-- INSTRUCTIONS FOR THE TASK --
In the records below, find the line with "We ran ωB97M-V//PBE0-D3(BJ) on gaseous [Mo(OEt)5]2" and the line with "YRu2O6 & P-31m & r²SCAN & 166 \\". Print both exactly, along with every line between them, and no other line.

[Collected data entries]
┄┄┄┄┄┄┄┄┄┄

When gaseous MoCl(OH)4 is calculated with ωB97M-V//PBE0-D3(BJ), the ground-state spin multiplicity is 2.

We ran ωB97M-V//PBE0-D3(BJ) on gaseous MoHI3 and found that its ground-state spin multiplicity is 3.

We ran ωB97M-V//ωB97X-D3(BJ) on gaseous TeI3⁺ (cation of: tellurium triiodide) and found that its ground-state spin multiplicity is 1.

We ran ωB97M-V//PBE0-D3(BJ) on gaseous [Mo(OEt)5]2 (remark: a ground state's spin is unsure) and found that its ground-state spin multiplicity is 3.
Simulation summary

formula & space group & theory & bulk modulus [GPa] \\
\hline
A15 W$_{3}$Si & Pm$\bar{3}$n & r²SCAN & 297 \\
Mg$_{3}$MnTe$_{4}$ & Pmm2 & r²SCAN & 38 \\
MoNiP & P$\bar{6}$2m & r²SCAN & 257 \\
Au$_{2}$InGa$_{2}$ & P$\bar{3}$m1 & r²SCAN+rVV10 & 82 \\
LiNbN2 & Pnma & r²SCAN & 119 \\
DyIr6B4 & P6/mmm & r²SCAN & 254 \\
AgHgAsO4 & Cmcm & r²SCAN & 85 \\
Y$_{2}$CdGe$_{2}$ & P4/mbm & r²SCAN & 80 \\
Sc$_{5}$MgIn$_{2}$ & P4/mmm & r²SCAN & 63 \\
KBaGa & Cmcm & r²SCAN & 8 \\
Cd$_{2}$ScSbO$_{6}$ & R3 & r²SCAN & 168 \\
YRu2O6 & P-31m & r²SCAN & 166 \\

| crystal | space group | functional | result |
|---|---|---|---|
| cesium gold oxide Cs₇Au₅O₂ | Immm, orthorhombic | HSE06 | calculated E_g (direct) 1.91 eV |
| sodium indium chloride NaIn₂Cl₃ | I4/mmm, tetragonal | HSE06 | calculated E_g (direct) 2.82 eV |
| potassium platinum fluoride K₂PtF₆ | P-3m1, trigonal | HSE06 | calculated E_g (direct) 4.87 eV |
| scandium aluminum phosphide ScAl₂P₃ | Cmc2₁, orthorhombic | r²SCANh | calculated E_g (direct) 2.37 eV; D_calc 2.40 g/cm³; decomposition energy ΔE_d (compound minus competing phases) 213 meV/atom |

┄┄┄┄┄┄┄┄┄┄

-- TASK SOLUTION --
We ran ωB97M-V//PBE0-D3(BJ) on gaseous [Mo(OEt)5]2 (remark: a ground state's spin is unsure) and found that its ground-state spin multiplicity is 3.
Simulation summary

formula & space group & theory & bulk modulus [GPa] \\
\hline
A15 W$_{3}$Si & Pm$\bar{3}$n & r²SCAN & 297 \\
Mg$_{3}$MnTe$_{4}$ & Pmm2 & r²SCAN & 38 \\
MoNiP & P$\bar{6}$2m & r²SCAN & 257 \\
Au$_{2}$InGa$_{2}$ & P$\bar{3}$m1 & r²SCAN+rVV10 & 82 \\
LiNbN2 & Pnma & r²SCAN & 119 \\
DyIr6B4 & P6/mmm & r²SCAN & 254 \\
AgHgAsO4 & Cmcm & r²SCAN & 85 \\
Y$_{2}$CdGe$_{2}$ & P4/mbm & r²SCAN & 80 \\
Sc$_{5}$MgIn$_{2}$ & P4/mmm & r²SCAN & 63 \\
KBaGa & Cmcm & r²SCAN & 8 \\
Cd$_{2}$ScSbO$_{6}$ & R3 & r²SCAN & 168 \\
YRu2O6 & P-31m & r²SCAN & 166 \\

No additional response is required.